• **What the task asks**: Using the entries below, output each line exactly from the first through the one that contains "magnetic moment of".
**** Supplied entries ****
First-principles data

[DFT-PBEsol] K2TaBr6 (space group Fm-3m): mean density of states in a window of roughly ±0.2 eV centred on EF = 0.855 states/eV per atom, arithmetic mean of the Voigt and Reuss shear moduli = 7.42 GPa, Young's modulus (Voigt–Reuss–Hill average) = 19.13 GPa, elastic tensor component C11 = 21.69 GPa, elastic tensor component C12 = 11.76 GPa, elastic tensor component C44 = 9.73 GPa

{"compound": "InFe₂Ti", "space_group": "P4/mmm", "method": "DFT-PBEsol", "orbital magnetic moment of the most magnetic element [μ_B]": 0.027}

Crystal  Space group  Theory  Result
Pd3BiTe  P2/m  r²SCAN  Re(ε) at 633 nm -3.8; imaginary part of the relative permittivity at 633 nm 16
La8GeSe7  Fm-3m  r²SCAN+rVV10  Re(ε) at 633 nm 1.5; imaginary part of the relative permittivity at 633 nm 4.7
Cl6Na3Np  R-3  r²SCAN+rVV10  calculated direct band gap 1.92 eV; bandgap calculated with spin–orbit coupling (SOC) 1.88 eV
Hf2InRu  P4/mmm  r²SCAN  formation energy per atom -0.46 eV/atom
C12H15Cl2CoN4O  P-1  r²SCAN+rVV10  N 2p orbital occupancy per atom 3.7; N 2p-band center vs. VBM (occupied states) -4.94 eV; H 1s orbital occupancy per atom 0.6; H 1s-band center vs. VBM (occupied states) -5.86 eV; Cl 3p orbital occupancy per atom 5.6; Cl 3p-band center vs. VBM (occupied states) -1.06 eV
Cl14FeHg  C2  r²SCAN+rVV10 shifted to the HSE06 gap  refractive index along the b axis at 589 nm 2.19; refractive index nearly perpendicular to (100) at a wavelength of 589 nm 2.20; refractive index n for 589 nm light polarised at 4° to the c axis 2.73
CdCl2·2H2O  C2/m  r²SCAN+rVV10  energy separation between the two highest valence bands 0.45 eV
NiSr4  Cmce  r²SCAN+rVV10  bulk modulus 16 GPa
Ag2BaSn  R-3m  r²SCAN  small-sphere absorption in water over the 400–700 nm range 26 μm²/μm³; small-sphere absorption in water over the 700–1350 nm range 5.3 μm²/μm³
Fe10HfLa  Pmmm  r²SCAN  total magnetic moment per atom 1.97 μB per atom
spinel Li2Mn3O8Zn  -  r²SCAN+U  density-of-states mass of conduction electrons 1.7 mₑ; Nc at room temperature 5.4e+19 per cm³; energy offset of the next same-spin conduction band 0.00 eV; ΔE from CBM to opposite-spin CBM 0.82 eV; mh* 14 mₑ; hole DOS mass mdh 12 mₑ
Cs3LuO6Sb2  P-3m1  r²SCAN  average volume per atom 21.9 Å^3/atom
Zr2Nb4In3C3  C2/c  r²SCAN  average volume per atom 16.5 Å^3/atom
SrSeO4  I41/amd  r²SCAN shifted to the HSE06 gap  n(E ⊥ c) at 589 nm 1.67; nc(589 nm) 1.73
Au4Pd3Sc  Immm  r²SCAN  interband contribution to ε2 at 3 eV 13; interband contribution to ε2 at 5 eV 6.3
ordered Mg0.5Zn0.5Al2  Cmc21  r²SCAN  λ at the reflectance dip 720 nm; reflectance at the dip minimum 82 %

DFT results

[PET-OMat-S (machine-learned potential)] half-Heusler ZrNiGe (F4̄3m): G_H = 76.62 GPa, E_VRH = 194.2 GPa, elastic stiffness c11 = 249.6 GPa, elastic stiffness c12 = 83.76 GPa, elastic stiffness c44 = 72.68 GPa, maximum phonon frequency at Γ (simulation cell) = 244.8 cm⁻¹
[SevenNet-0 (machine-learned potential)] ZrTaMo (Cmmm), 1/1 SL: G_H = 17.30 GPa, E_VRH = 49.99 GPa, VRH Poisson's ratio = 0.445, aggregate compressional wave velocity V_P = 3.999 km s⁻¹, v_t (polycrystal) = 1.260 km s⁻¹, θ_D from the mean sound velocity = 161.0 K
[PET-OMat-S (machine-learned potential)] SnMoNi₆ (Pmm2), 1/1 SL: G_H = 69.29 GPa, E_VRH = 185.7 GPa, maximum phonon frequency at Γ (simulation cell) = 266.8 cm⁻¹, VRH Poisson's ratio = 0.340, aggregate compressional wave velocity V_P = 5.475 km s⁻¹, v_t (polycrystal) = 2.697 km s⁻¹
[PET-OMAD-S (machine-learned potential)] TiPtSiGe (P2₁), 2/2 SL: G_H = 46.61 GPa, E_VRH = 126.3 GPa, VRH Poisson's ratio = 0.355, aggregate compressional wave velocity V_P = 4.775 km s⁻¹, v_t (polycrystal) = 2.263 km s⁻¹, θ_D from the mean sound velocity = 302.9 K
[PET-OMat-S (machine-learned potential)] Hf2Zr2CN3 (C2/m), 2 + 2 superlattice: G_H = 145.4 GPa, E_VRH = 362.6 GPa, maximum phonon frequency at Γ (simulation cell) = 607.2 cm⁻¹, VRH Poisson's ratio = 0.247, aggregate compressional wave velocity V_P = 6.527 km s⁻¹, v_t (polycrystal) = 3.784 km s⁻¹
[EAM (force field)] CoPdNi (P3m1): G_H = 55.82 GPa, E_VRH = 150.0 GPa, elastic stiffness c11 = 254.6 GPa, elastic stiffness c12 = 122.7 GPa, elastic stiffness c13 = 104.6 GPa, elastic stiffness c33 = 268.9 GPa
[MACE-MPA-0 (machine-learned potential)] PdPtAs₄ (P1̄), 1/1 SL: G_H = 44.59 GPa, E_VRH = 116.4 GPa, maximum phonon frequency at Γ (simulation cell) = 253.9 cm⁻¹, VRH Poisson's ratio = 0.305, aggregate compressional wave velocity V_P = 4.416 km s⁻¹, v_t (polycrystal) = 2.339 km s⁻¹
[PET-MAD-S 1.6 (machine-learned potential)] HfMgZn₄ (F4̄3m), 1/1 SL: G_H = 30.70 GPa, E_VRH = 82.36 GPa, maximum phonon frequency at Γ (simulation cell) = 274.0 cm⁻¹, VRH Poisson's ratio = 0.341, aggregate compressional wave velocity V_P = 3.997 km s⁻¹, v_t (polycrystal) = 1.962 km s⁻¹
[PET-OMAD-S (machine-learned potential)] HfTiZr₂N₄ (P6̄m2), 1/1 SL: G_H = 143.8 GPa, E_VRH = 360.4 GPa, elastic stiffness c11 = 447.1 GPa, elastic stiffness c12 = 153.5 GPa, elastic stiffness c13 = 124.7 GPa, elastic stiffness c33 = 490.4 GPa
[PET-OMAD-S (machine-learned potential)] HfZrV₂Re₂ (Pmma), 2/2 SL: G_H = 45.11 GPa, E_VRH = 125.0 GPa, VRH Poisson's ratio = 0.385, aggregate compressional wave velocity V_P = 4.391 km s⁻¹, v_t (polycrystal) = 1.897 km s⁻¹, θ_D from the mean sound velocity = 251.0 K
[MACE-MPA-0 (machine-learned potential)] Y₂TaNbO₈ (P1̄), 2/2 SL: G_H = 61.18 GPa, E_VRH = 159.9 GPa, VRH Poisson's ratio = 0.307, aggregate compressional wave velocity V_P = 5.897 km s⁻¹, v_t (polycrystal) = 3.115 km s⁻¹, θ_D from the mean sound velocity = 444.1 K
[PET-OMAD-S (machine-learned potential)] Zn₂Cd₂S₂TeSe (P4̄2₁m), 2/2 SL: G_H = 20.87 GPa, E_VRH = 55.83 GPa, VRH Poisson's ratio = 0.338, aggregate compressional wave velocity V_P = 4.027 km s⁻¹, v_t (polycrystal) = 1.994 km s⁻¹, θ_D from the mean sound velocity = 228.6 K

DFT results

When IrRh8RuV2 (space group #12) is calculated with MACE-MPA-0 (machine-learned potential), the volume is 14.0 Å³/atom.
We ran r2SCAN on ClO2SbSr (space group #11) and found that its volume is 21.4 Å³/atom.
When F4MgMn (space group #15) is calculated with PBEsol, the volume is 11.4 Å³/atom.
We ran r2SCAN on CoNb3Ta5 (space group #44) and found that its volume is 17.1 Å³/atom.
When Ag4NiSc5 (space group #123) is calculated with r2SCAN, the volume is 19.0 Å³/atom.
When Ba2BiLi2Sb (space group #187) is calculated with PET-OMat-S (machine-learned potential), the volume is 33.2 Å³/atom.
We ran r2SCAN on AuBa2Ca (space group #160) and found that its volume is 47.9 Å³/atom.
When Ga5PAs2Sb2 (space group I-4m2) is calculated with PBEsol, the volume is 24.4 Å³/atom.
Simulation summary

grain boundary self-diffusion along the (10-12)[1-210] symmetric tilt boundary in hcp Ti; r2SCAN meta-GGA (remark: this method missed its lab check; the host has moments that may be an artifact); Ti self-interstitial atom formation energy: 1.62 eV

We ran r2SCAN+rVV10 on HfZr3BN3 in Pm-3m and found that its magnetic moment is 0.0 μB/atom.
We ran r2SCAN+rVV10 on YPdGa3 in Pm-3m and found that its volume is 18 Å³/atom.
When TaIrTe4 in P2/m is calculated with r2SCAN+rVV10, the calculated bandgap is 0.0 eV.
We ran r2SCAN+rVV10 on Cu2CdSnTe2Se2 in C2 and found that its crystallographic density Dx is 5.96 g/cm^3, its energy relative to the most stable decomposition products is 24 meV atom⁻¹ and its atomization energy per atom is 3.26 eV per atom.
When the (0001) surface of SrAcAl in P63/mmc is calculated with r²SCAN, the surface formation energy is 0.7 J m-2.
We ran r²SCAN on V5Au in Cmmm and found that its volume is 14 Å³/atom.
When Ni8Zn in P-1 is calculated with r2SCAN+rVV10, the modulus of rigidity is 100 GPa and the Young's modulus (Y) is 258 GPa.
We ran an optimally tuned hybrid (PBE-based, with a spin-orbit correction) on PbW2O8 in P2/c and found that its excess of the minimum direct energy gap over Eg as predicted by the optimally tuned hybrid is 0.10 eV.
When 2H-tungsten disulfide is calculated with rev-vdW-DF2, the crystallographic density Dx is 7.61 g/cm^3 and the energy relative to the most stable decomposition products is -893 meV atom⁻¹. Experiment gives WS2 (P63/mmc) a density of 7.5 g/cm³ (hexagonal, 298 K).
When Cu2ZnSiSeS3 in P1 is calculated with derived from HSE06, and from the study of doping limits (r2SCAN, against HSE06's band edges), the Fermi energy range ΔEF between the two doping limits is 0.73 eV.
When Sr2VN3 in C2/c is calculated with r²SCAN, the ΔHf is -1.4 eV per atom.
We ran HSE06 on Bi2O2(SeO4) in C2/c and found that its magnetic moment is 0.0 μB/atom.
When Mg3Nb2O8 in I41/a is calculated with HSE06, the calculated bandgap is 5.4 eV.
When BaP2 in P21/c is calculated with r²SCAN, the B0 is 38 GPa.
We ran r²SCAN on the (11-23) face of HfZr in P-6m2 and found that its surface formation energy is 2.1 J m-2.
We ran r²SCAN on ZnBe3Te4 in I-42m and found that its clamped-ion permittivity ε∞ computed with the r2SCAN functional is 7.14.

We ran PET-OMat-S (machine-learned potential) on NiTa2O6 in Cmmm (remark: not the ground state) and found that its bulk modulus is 183 GPa.
When γ-CuTi-type AgTi (-0.8% uniaxial strain along [110]) is calculated with DFT-HSE06, the computed band gap is 0.00 eV.
When C3Ge4Si5 in #156 (-0.8% biaxial strain in the (0001) plane) is calculated with LAK, the density of states within about 0.4 eV of the Fermi level is 0.085 states/eV per atom.
When AuLaS3Sn in #63 is calculated with PET-OMat-S (machine-learned potential), the lowest optical phonon at the zone centre (negative if imaginary) is -43.21 cm⁻¹.
When CoNi2PtSi8 in #166 (at 6 GPa) is calculated with DFT-HSE06, the volume is 13.0 Å³ per atom.
When Cr2GeMo in #40 (at 3 GPa) is calculated with DFT-r2SCAN, the volume is 12.8 Å³ per atom.
When AlN (aluminium nitride) in #216 (at 3 GPa) is calculated with DFT-PBEsol (remark: doubtful), the hole mass (harmonic mean over directions) is 0.654 m_e.
When Ag2RuBr6 in R-3 is calculated with PBEsol+SOC, the largest spin moment on one atom is 0.985 μB and the largest orbital moment on one atom, in size is 0.160 μB.
When Co2Rh3Ru3 in #25 (at 5 GPa) is calculated with PET-OMat-S (machine-learned potential), the volume is 12.9 Å³ per atom.
We ran GFN1-xTB (tight binding) on ordered Sn0.25Ge0.75 in #122 and found that its volume is 26.0 Å³ per atom.
We ran PET-OMAD-S (machine-learned potential) on Li6Ta7 in #166 and found that its volume is 15.4 Å³ per atom.
When AlCFe2Pd in #123 is calculated with PET-OMat-S (machine-learned potential), the volume is 11.8 Å³ per atom.
We ran PBEsol+DMFT on GaRu2Zn in #139 (on the lattice of Fe2ZnGa) and found that its largest lasting moment of a d shell in the paramagnet is 0.281 μB, its largest instantaneous moment of a d shell is 1.569 μB and its mass enhancement of the quasiparticles is 1.246.
We ran DFT-PBEsol on Ru6Ti5W in #65 and found that its volume is 14.2 Å³ per atom.
We ran rMS-RPBEl on BiKMg2RbSb in #39 and found that its computed band gap is 1.20 eV.
We ran MACE-MPA-0 (machine-learned potential) on AgCo2 in #140 and found that its energy of formation is 0.74 eV per atom.
We ran HSE06@PBE on Cd3Mg2S6Zn in #10 (-3% uniaxial strain along [001], other dimensions held) (remark: doubtful: the cell's symmetry or starting geometry may have kept it from a lower structure) and found that its computed band gap is 1.08 eV.
When AlCo4Nb in #216 is calculated with DFT-r2SCAN, the lattice constant a is 6.580 Å, the density is 8.290 g/cm³ and the mean distance to the nearest neighbour is 2.445 Å.
We ran revTPSS on AlCaGePd in #160 and found that its density of states within about 0.2 eV of the Fermi level is 0.521 states/eV per atom and its mean Fermi velocity is 5.054 10⁵ m/s.
We ran WC+SOC on BiTe in Fm-3m (remark: doubtful) and found that its mean Fermi velocity is 10.89 10⁵ m/s.
When Co5Pd4Ni in P3m1 (-1% uniaxial strain along [1-100]) is calculated with DFT-PBEsol, the lattice constant a is 2.597 Å, the lattice constant c is 20.82 Å, the density is 10.56 g/cm³, the mean distance to the nearest neighbour is 2.501 Å, the shortest distance from Ni to its first shell of neighbours is 2.428 Å and the longest distance from Ni to its first shell of neighbours is 2.624 Å.
When Cu5GaZn4 in #123 is calculated with DFT-PBEsol, the energy of formation is -0.09 eV per atom.
When Mo6Ni7 in #166 is calculated with DFT-PBEsol, the density of states within about 0.4 eV of the Fermi level is 1.182 states/eV per atom.
We ran PET-MAD-S 1.6 (machine-learned potential) on In4CSeS in Imma (remark: without LO-TO splitting) and found that its top optical phonon is 513 cm⁻¹.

DFT-r2SCAN predicts that Hf₂ZnAl₃ (space group R-3m, rhombohedral) has an E_form of -0.51 eV/atom.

{"formula": "Ag3SnF7", "sg": "Cm", "xc": "DFT (r2SCAN)", "wavenumber of the lowest-lying optical phonon at the Brillouin zone centre (negative if imaginary) [cm-1]": 26.84, "⟨ε_∞⟩": 2.977, "long-wavelength index of refraction (isotropic average)": 1.725}
{"formula": "La2PtCu", "sg": "Amm2", "xc": "DFT-PBEsol", "wavenumber of the lowest-lying optical phonon at the Brillouin zone centre (negative if imaginary) [cm-1]": 68.46}
{"formula": "Be2Hg4TeSe5", "sg": "Cm", "case": "-1.5% biaxial strain in the (001) plane", "xc": "DFT-PBEsol", "wavenumber of the lowest-lying optical phonon at the Brillouin zone centre (negative if imaginary) [cm-1]": 25.46}
{"formula": "CaInSnH", "sg": "P3m1", "xc": "PET-MAD-S 1.6 (machine-learned potential)", "wavenumber of the lowest-lying optical phonon at the Brillouin zone centre (negative if imaginary) [cm-1]": 89.42}
{"formula": "Sr2MgS3", "sg": "P-3m1", "xc": "rev-vdW-DF2", "wavenumber of the lowest-lying optical phonon at the Brillouin zone centre (negative if imaginary) [cm-1]": 91.46}
{"formula": "Au5Ni", "sg": "P4/mmm", "xc": "EAM (force field)", "wavenumber of the lowest-lying optical phonon at the Brillouin zone centre (negative if imaginary) [cm-1]": 43.65}
{"formula": "CTe2", "sg": "Pa-3", "case": "at 6 GPa", "xc": "rVV10", "wavenumber of the lowest-lying optical phonon at the Brillouin zone centre (negative if imaginary) [cm-1]": 29.36}
{"formula": "Zr6C2N", "sg": "P-31m", "xc": "MACE-MPA-0 (machine-learned potential)", "wavenumber of the lowest-lying optical phonon at the Brillouin zone centre (negative if imaginary) [cm-1]": 129.0}
{"formula": "ScI3", "sg": "R-3", "case": "+3% biaxial strain in the (0001) plane", "xc": "DFT (LDA)", "wavenumber of the lowest-lying optical phonon at the Brillouin zone centre (negative if imaginary) [cm-1]": 42.60}
{"formula": "Ga3AlPAs3", "sg": "R3m", "case": "at 6 GPa", "xc": "MACE-MPA-0 (machine-learned potential)", "wavenumber of the lowest-lying optical phonon at the Brillouin zone centre (negative if imaginary) [cm-1]": 48.82}
{"formula": "MoAs2", "sg": "C2/m", "case": "+4.5% uniaxial strain along [001]", "xc": "DFT-PBEsol", "wavenumber of the lowest-lying optical phonon at the Brillouin zone centre (negative if imaginary) [cm-1]": 126.4}
{"formula": "YAuO2", "sg": "R-3m", "xc": "MACE-MPA-0 (machine-learned potential)", "wavenumber of the lowest-lying optical phonon at the Brillouin zone centre (negative if imaginary) [cm-1]": 87.99}
{"formula": "Sc2AgGa", "sg": "Fm-3m", "xc": "hybrid DFT (HSE06)", "wavenumber of the lowest-lying optical phonon at the Brillouin zone centre (negative if imaginary) [cm-1]": 90.73}
{"formula": "spinel MgSc2Se4", "xc": "DFT (r2SCAN)", "wavenumber of the lowest-lying optical phonon at the Brillouin zone centre (negative if imaginary) [cm-1]": 70.22}
{"formula": "Cd2HgZnS4", "sg": "P3m1", "xc": "DFT (r2SCAN)", "wavenumber of the lowest-lying optical phonon at the Brillouin zone centre (negative if imaginary) [cm-1]": 23.89, "average lattice thermal conductivity at 300 K [W/mK]": 2.204, "phonon thermal conductivity κ_ph in the plane normal to c at 300 K [W/mK]": 2.644, "lattice thermal conductivity in the c direction at 300 K [W/mK]": 1.325, "mean phonon thermal conductivity κ_ph at 300 K, excluding phonon-isotope scattering [W/mK]": 2.245}
{"formula": "Sc3As2S", "sg": "P-3m1", "case": "+3.6% biaxial strain in the (0001) plane, other dimensions held", "xc": "DFT-PBEsol", "wavenumber of the lowest-lying optical phonon at the Brillouin zone centre (negative if imaginary) [cm-1]": 105.8}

First-principles data

| compound | space group | system | functional | remark | result |
|---|---|---|---|---|---|
| molybdenite (molybdenum(IV) sulfide) | P6₃/mmc | P-vacancy pair (P_S–V_S), 2H polytype, experimental lattice constants, charge state -1 | r2SCAN | such values missed their lab check, which had only other elements | defect-induced change in the 2p binding energy of one sulfur atom 5.3 Å from the center of the defect (initial-state model, relative to the perfect crystal) -0.45 eV |
| 2H-WS2 | P63/mmc | interstitial H next to interstitial H, 2H polytype, at the measured lattice, charge 0 | r2SCAN | such values missed their lab check, which had only other elements | initial-state S 2p core-level binding-energy shift relative to the perfect crystal, averaged over 6 atoms 2.4 Å from the defect center 0.02 eV; initial-state W 4f core-level binding-energy shift relative to the perfect crystal, averaged over 6 atoms 3.6 Å from the defect center 0.02 eV; initial-state S 2p core-level binding-energy shift relative to the perfect crystal, averaged over 2 atoms 3.9 Å from the defect center 0.00 eV; initial-state W 4f core-level binding-energy shift relative to the perfect crystal, averaged over 6 atoms 4.8 Å from the defect center -0.03 eV |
Computed values

compound; symmetry; system; method; result
NaCdF3; R3c; gap: HSE06; the Bethe-Salpeter equation (on r2SCAN's bands); "binding energy of the lowest singlet exciton by the Bethe-Salpeter equation 1.322 eV; height of the first bright exciton above the lowest singlet 850 meV; height of the lowest singlet exciton above the lowest triplet 156.0 meV"
CoGe2; Cmce; -; r²SCAN; volume 14 Å³/atom
Li2Pt2B; P4/mbm; -; GGA-PBEsol; formation energy -0.6 eV/atom
Ba4Sn3; I-43d; -; r2SCAN+rVV10; "density 5.19 g/cm³; energy above competing phases 229 meV/atom; cohesive energy 3.37 eV/atom; states at Fermi level 1.17 per eV per atom"
CaThH4; P4/mmm; -; phonons alone in PBEsol, at 300 K; mean free path of electrons at 300 K 13.9 nm
ScNiSi2; Cmcm; element: Ni; r2SCAN, harmonic; root-mean-square displacement of Ni along one axis at 298 K by r2SCAN 0.072 Å
Pt2Pb; I-42d; -; r2SCAN+rVV10; volume 19 Å³/atom
Y2ZnN2S; P63/mmc; temperature: 300; Boltzmann equation in r2SCAN; "mean lattice thermal conductivity in r2SCAN at 300 K 17.3 W/(m K); lattice thermal conductivity in its worst direction at 300 K by the Boltzmann equation in r2SCAN 12.73 W/(m K); ratio of the best direction's lattice thermal conductivity to the worst's at 300 K by the Boltzmann equation in r2SCAN 1.54; mean width of the phonons, as a share of their frequency, at 300 K by the Boltzmann equation in r2SCAN 0.9 %; share of the lattice thermal conductivity that is tunnelling between modes at 300 K by the Boltzmann equation in r2SCAN 1 %"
****
• **Solution**:
First-principles data

[DFT-PBEsol] K2TaBr6 (space group Fm-3m): mean density of states in a window of roughly ±0.2 eV centred on EF = 0.855 states/eV per atom, arithmetic mean of the Voigt and Reuss shear moduli = 7.42 GPa, Young's modulus (Voigt–Reuss–Hill average) = 19.13 GPa, elastic tensor component C11 = 21.69 GPa, elastic tensor component C12 = 11.76 GPa, elastic tensor component C44 = 9.73 GPa

{"compound": "InFe₂Ti", "space_group": "P4/mmm", "method": "DFT-PBEsol", "orbital magnetic moment of the most magnetic element [μ_B]": 0.027}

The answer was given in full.